HOW TO COMPLETE THIS TASK -
Below are entries; copy exactly the lines from the one with "short-circuited W(110)/HfO2(001)/W(110) capacitor" through the one with "shorted MIM capacitor with a wurtzite AlN(0001)", both included, and leave out the rest.
===== DATA FOR PROCESSING =====
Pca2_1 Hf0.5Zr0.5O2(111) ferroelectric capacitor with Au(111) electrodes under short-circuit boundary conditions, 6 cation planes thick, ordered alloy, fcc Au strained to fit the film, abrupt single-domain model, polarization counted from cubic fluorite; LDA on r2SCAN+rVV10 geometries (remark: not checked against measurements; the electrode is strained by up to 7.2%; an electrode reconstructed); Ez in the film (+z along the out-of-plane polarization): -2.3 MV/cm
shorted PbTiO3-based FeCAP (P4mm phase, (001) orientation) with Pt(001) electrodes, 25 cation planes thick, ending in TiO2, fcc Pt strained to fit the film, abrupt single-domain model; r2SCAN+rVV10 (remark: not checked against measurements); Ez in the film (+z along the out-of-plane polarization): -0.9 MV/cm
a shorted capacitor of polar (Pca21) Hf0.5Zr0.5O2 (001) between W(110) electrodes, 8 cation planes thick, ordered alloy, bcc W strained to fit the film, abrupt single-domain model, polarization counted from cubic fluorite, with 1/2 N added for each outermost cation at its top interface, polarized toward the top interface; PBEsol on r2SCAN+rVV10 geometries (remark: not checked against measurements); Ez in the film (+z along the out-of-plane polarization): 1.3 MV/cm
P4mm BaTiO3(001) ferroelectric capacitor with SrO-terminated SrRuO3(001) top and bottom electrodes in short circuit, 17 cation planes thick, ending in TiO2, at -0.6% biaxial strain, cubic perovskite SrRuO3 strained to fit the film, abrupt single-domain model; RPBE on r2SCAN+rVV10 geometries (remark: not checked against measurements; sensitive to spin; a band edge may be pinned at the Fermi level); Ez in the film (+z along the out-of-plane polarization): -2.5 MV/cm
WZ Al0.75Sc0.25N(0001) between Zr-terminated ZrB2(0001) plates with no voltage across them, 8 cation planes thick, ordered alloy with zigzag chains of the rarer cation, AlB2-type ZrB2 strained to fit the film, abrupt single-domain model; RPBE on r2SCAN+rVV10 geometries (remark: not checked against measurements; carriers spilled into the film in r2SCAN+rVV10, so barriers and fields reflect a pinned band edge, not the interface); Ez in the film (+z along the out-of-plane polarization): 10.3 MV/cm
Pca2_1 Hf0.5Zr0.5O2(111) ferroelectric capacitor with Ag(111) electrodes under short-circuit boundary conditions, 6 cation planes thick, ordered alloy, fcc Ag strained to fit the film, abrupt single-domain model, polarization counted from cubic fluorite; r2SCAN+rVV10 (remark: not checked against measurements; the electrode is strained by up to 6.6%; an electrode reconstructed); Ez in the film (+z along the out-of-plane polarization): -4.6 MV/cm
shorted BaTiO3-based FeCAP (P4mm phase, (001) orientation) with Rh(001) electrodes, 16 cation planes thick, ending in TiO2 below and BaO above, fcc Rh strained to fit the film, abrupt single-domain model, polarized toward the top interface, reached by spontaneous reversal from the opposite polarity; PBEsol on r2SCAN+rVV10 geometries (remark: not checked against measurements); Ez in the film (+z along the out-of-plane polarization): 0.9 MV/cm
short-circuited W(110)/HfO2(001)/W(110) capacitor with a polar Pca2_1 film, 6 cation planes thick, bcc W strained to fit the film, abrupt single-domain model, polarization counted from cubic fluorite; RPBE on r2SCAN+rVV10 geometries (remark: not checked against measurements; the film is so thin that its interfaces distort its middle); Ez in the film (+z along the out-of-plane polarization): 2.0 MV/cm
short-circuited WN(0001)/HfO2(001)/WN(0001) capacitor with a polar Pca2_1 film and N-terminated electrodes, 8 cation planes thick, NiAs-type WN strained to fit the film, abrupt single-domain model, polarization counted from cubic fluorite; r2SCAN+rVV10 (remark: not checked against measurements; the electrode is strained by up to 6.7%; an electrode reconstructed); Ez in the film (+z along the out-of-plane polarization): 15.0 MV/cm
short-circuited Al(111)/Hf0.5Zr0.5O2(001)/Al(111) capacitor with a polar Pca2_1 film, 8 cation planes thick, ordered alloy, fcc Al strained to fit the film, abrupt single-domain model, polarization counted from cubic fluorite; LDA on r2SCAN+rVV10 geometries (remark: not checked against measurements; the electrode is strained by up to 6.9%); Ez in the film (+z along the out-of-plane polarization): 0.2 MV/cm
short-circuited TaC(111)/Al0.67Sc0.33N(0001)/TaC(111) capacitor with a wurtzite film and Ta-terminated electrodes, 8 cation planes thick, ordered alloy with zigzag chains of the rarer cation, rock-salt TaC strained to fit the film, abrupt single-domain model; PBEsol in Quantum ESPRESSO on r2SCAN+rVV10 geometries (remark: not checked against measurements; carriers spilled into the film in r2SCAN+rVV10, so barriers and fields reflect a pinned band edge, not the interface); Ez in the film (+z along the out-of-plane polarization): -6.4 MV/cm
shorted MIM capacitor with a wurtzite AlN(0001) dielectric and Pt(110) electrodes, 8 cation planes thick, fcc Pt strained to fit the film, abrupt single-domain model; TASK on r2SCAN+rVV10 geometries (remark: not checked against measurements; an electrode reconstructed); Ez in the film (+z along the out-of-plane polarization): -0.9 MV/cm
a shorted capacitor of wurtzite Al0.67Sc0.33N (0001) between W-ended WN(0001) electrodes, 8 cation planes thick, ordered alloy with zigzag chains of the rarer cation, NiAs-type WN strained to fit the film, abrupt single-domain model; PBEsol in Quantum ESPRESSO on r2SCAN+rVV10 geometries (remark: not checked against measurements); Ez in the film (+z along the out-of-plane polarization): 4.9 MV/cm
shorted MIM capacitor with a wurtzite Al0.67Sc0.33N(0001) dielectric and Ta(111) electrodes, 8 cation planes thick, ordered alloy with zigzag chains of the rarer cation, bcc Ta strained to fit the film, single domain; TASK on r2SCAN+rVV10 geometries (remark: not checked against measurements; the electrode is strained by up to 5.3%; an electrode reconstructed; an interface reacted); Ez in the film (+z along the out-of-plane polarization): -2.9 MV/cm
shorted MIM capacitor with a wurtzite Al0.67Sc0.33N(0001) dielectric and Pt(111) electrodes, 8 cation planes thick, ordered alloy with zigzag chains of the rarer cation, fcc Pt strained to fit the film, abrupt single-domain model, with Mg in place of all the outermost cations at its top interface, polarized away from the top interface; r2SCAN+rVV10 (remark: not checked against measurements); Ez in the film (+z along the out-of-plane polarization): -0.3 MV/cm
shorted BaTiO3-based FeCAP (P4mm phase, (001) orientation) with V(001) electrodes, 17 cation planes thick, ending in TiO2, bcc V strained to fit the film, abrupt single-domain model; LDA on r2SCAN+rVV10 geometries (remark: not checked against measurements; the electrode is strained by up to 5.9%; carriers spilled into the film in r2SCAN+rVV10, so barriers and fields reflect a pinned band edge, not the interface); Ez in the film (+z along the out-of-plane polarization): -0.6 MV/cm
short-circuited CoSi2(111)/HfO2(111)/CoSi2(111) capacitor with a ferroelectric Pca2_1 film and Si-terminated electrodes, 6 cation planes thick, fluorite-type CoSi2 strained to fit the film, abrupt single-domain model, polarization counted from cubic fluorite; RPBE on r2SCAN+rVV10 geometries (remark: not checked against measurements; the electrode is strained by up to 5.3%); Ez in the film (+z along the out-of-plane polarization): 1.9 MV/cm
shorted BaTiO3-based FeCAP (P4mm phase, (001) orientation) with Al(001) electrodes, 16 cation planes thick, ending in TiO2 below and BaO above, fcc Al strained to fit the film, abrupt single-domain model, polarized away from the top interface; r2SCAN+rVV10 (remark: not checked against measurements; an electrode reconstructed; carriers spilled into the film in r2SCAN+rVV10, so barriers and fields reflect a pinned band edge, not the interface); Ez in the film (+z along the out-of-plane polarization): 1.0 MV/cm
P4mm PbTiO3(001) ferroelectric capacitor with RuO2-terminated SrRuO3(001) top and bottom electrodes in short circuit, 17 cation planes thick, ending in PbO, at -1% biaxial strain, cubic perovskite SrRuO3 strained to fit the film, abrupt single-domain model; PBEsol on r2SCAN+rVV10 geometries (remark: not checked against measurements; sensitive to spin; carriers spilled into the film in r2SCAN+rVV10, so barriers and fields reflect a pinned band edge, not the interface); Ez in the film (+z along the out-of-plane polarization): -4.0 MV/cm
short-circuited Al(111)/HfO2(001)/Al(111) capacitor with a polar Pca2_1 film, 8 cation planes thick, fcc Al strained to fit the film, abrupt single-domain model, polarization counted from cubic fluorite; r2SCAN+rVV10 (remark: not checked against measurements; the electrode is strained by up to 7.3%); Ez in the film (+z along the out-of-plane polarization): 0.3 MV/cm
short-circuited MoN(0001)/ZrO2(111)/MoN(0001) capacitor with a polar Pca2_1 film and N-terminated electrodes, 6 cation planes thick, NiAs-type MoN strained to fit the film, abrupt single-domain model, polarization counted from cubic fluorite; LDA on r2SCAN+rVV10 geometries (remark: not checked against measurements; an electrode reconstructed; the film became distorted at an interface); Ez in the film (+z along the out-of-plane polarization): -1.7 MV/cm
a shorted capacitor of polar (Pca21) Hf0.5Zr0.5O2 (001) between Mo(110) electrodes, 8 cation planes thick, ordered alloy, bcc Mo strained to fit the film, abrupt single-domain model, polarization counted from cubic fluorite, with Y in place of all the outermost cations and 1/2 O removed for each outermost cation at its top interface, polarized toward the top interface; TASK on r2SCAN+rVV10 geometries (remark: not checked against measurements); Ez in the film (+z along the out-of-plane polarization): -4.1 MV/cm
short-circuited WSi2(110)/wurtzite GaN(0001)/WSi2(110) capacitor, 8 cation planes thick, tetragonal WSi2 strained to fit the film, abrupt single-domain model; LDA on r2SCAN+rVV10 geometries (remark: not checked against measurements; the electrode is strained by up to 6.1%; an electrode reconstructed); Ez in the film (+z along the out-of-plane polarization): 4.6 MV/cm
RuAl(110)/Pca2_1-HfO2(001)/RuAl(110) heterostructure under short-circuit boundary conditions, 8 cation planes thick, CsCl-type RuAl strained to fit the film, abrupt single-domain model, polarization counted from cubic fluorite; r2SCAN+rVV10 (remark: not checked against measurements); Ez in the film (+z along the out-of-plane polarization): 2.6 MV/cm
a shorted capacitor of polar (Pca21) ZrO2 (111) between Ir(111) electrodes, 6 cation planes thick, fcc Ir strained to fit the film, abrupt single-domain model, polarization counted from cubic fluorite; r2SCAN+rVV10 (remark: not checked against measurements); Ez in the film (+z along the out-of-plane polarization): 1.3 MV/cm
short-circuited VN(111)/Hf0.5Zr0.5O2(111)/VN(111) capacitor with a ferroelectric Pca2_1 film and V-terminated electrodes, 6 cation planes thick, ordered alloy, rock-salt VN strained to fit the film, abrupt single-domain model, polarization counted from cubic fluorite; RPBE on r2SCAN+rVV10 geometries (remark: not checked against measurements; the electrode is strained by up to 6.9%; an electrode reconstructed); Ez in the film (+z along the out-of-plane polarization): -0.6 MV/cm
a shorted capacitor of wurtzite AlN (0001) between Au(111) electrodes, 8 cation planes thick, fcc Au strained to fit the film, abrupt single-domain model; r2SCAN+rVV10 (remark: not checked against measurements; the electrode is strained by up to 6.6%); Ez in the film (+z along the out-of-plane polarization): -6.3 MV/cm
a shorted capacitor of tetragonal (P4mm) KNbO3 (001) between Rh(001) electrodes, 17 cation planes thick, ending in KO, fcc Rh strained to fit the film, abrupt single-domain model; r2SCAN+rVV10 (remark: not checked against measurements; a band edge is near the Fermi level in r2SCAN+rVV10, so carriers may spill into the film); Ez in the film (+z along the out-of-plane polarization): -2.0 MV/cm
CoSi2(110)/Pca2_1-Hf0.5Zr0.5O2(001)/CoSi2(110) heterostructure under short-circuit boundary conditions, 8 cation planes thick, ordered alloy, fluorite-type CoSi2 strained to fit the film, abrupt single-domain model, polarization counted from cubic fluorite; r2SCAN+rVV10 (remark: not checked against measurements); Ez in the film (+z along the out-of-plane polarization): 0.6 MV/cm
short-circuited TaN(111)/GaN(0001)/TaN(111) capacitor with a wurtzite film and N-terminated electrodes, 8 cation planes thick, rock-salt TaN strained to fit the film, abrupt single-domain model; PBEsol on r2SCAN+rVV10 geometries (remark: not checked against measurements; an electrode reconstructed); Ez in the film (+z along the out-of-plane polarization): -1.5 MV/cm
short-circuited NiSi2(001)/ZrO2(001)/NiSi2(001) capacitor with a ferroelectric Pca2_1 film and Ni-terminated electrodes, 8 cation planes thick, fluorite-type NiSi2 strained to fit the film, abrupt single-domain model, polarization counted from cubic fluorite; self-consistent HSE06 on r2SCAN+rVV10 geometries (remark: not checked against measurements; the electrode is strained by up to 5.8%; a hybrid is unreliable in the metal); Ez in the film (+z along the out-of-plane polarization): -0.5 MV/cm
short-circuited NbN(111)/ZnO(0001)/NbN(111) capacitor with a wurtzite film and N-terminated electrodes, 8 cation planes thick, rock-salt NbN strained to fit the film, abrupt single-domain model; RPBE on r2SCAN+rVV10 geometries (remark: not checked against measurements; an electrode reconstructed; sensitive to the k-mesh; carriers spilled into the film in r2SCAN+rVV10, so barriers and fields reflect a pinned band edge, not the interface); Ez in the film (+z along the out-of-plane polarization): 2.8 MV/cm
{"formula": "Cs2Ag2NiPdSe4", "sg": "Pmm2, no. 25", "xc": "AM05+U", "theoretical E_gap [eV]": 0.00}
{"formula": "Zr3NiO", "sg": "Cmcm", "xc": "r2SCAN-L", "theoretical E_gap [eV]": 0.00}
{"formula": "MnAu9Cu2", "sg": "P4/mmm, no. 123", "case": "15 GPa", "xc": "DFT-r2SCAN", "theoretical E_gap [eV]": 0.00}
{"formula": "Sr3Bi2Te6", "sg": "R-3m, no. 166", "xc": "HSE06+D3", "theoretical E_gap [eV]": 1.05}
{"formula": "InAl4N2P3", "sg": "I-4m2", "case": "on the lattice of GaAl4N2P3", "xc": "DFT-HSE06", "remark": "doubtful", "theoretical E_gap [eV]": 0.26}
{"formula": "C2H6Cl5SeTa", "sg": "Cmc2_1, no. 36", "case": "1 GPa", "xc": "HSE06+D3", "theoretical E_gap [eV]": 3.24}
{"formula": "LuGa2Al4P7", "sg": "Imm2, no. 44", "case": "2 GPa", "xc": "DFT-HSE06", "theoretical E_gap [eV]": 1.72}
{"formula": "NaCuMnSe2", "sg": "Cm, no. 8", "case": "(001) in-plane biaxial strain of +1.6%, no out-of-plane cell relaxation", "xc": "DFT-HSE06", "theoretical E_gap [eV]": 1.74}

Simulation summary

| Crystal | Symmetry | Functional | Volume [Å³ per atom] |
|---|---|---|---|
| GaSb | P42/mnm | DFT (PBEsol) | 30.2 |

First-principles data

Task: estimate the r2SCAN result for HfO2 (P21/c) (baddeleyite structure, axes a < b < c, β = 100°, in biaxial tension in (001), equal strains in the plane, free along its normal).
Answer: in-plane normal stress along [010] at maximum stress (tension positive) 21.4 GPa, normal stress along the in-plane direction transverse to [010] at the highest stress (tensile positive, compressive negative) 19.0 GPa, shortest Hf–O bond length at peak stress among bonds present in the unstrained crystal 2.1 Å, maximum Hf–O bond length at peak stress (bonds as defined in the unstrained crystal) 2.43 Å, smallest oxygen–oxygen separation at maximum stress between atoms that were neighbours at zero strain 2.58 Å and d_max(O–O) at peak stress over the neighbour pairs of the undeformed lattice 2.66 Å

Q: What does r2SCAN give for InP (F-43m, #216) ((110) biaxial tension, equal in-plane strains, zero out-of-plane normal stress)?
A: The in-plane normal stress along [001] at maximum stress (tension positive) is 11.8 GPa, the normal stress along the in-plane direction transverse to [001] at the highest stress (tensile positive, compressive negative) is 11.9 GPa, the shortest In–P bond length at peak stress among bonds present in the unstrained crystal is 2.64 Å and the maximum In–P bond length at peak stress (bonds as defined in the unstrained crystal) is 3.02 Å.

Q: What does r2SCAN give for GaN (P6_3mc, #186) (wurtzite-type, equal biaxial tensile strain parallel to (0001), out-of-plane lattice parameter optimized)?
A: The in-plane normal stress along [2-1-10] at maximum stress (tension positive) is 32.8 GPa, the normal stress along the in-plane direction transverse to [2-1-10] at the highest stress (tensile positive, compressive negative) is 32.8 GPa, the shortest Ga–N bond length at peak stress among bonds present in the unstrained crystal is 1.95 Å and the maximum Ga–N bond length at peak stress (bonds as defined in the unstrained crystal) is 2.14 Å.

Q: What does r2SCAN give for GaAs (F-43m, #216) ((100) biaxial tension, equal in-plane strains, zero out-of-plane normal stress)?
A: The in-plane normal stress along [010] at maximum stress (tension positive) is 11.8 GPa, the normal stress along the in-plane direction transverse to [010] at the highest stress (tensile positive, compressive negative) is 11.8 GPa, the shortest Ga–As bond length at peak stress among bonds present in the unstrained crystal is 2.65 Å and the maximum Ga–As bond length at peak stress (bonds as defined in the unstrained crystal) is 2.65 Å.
=====
WRITTEN RESPONSE -
short-circuited W(110)/HfO2(001)/W(110) capacitor with a polar Pca2_1 film, 6 cation planes thick, bcc W strained to fit the film, abrupt single-domain model, polarization counted from cubic fluorite; RPBE on r2SCAN+rVV10 geometries (remark: not checked against measurements; the film is so thin that its interfaces distort its middle); Ez in the film (+z along the out-of-plane polarization): 2.0 MV/cm
short-circuited WN(0001)/HfO2(001)/WN(0001) capacitor with a polar Pca2_1 film and N-terminated electrodes, 8 cation planes thick, NiAs-type WN strained to fit the film, abrupt single-domain model, polarization counted from cubic fluorite; r2SCAN+rVV10 (remark: not checked against measurements; the electrode is strained by up to 6.7%; an electrode reconstructed); Ez in the film (+z along the out-of-plane polarization): 15.0 MV/cm
short-circuited Al(111)/Hf0.5Zr0.5O2(001)/Al(111) capacitor with a polar Pca2_1 film, 8 cation planes thick, ordered alloy, fcc Al strained to fit the film, abrupt single-domain model, polarization counted from cubic fluorite; LDA on r2SCAN+rVV10 geometries (remark: not checked against measurements; the electrode is strained by up to 6.9%); Ez in the film (+z along the out-of-plane polarization): 0.2 MV/cm
short-circuited TaC(111)/Al0.67Sc0.33N(0001)/TaC(111) capacitor with a wurtzite film and Ta-terminated electrodes, 8 cation planes thick, ordered alloy with zigzag chains of the rarer cation, rock-salt TaC strained to fit the film, abrupt single-domain model; PBEsol in Quantum ESPRESSO on r2SCAN+rVV10 geometries (remark: not checked against measurements; carriers spilled into the film in r2SCAN+rVV10, so barriers and fields reflect a pinned band edge, not the interface); Ez in the film (+z along the out-of-plane polarization): -6.4 MV/cm
shorted MIM capacitor with a wurtzite AlN(0001) dielectric and Pt(110) electrodes, 8 cation planes thick, fcc Pt strained to fit the film, abrupt single-domain model; TASK on r2SCAN+rVV10 geometries (remark: not checked against measurements; an electrode reconstructed); Ez in the film (+z along the out-of-plane polarization): -0.9 MV/cm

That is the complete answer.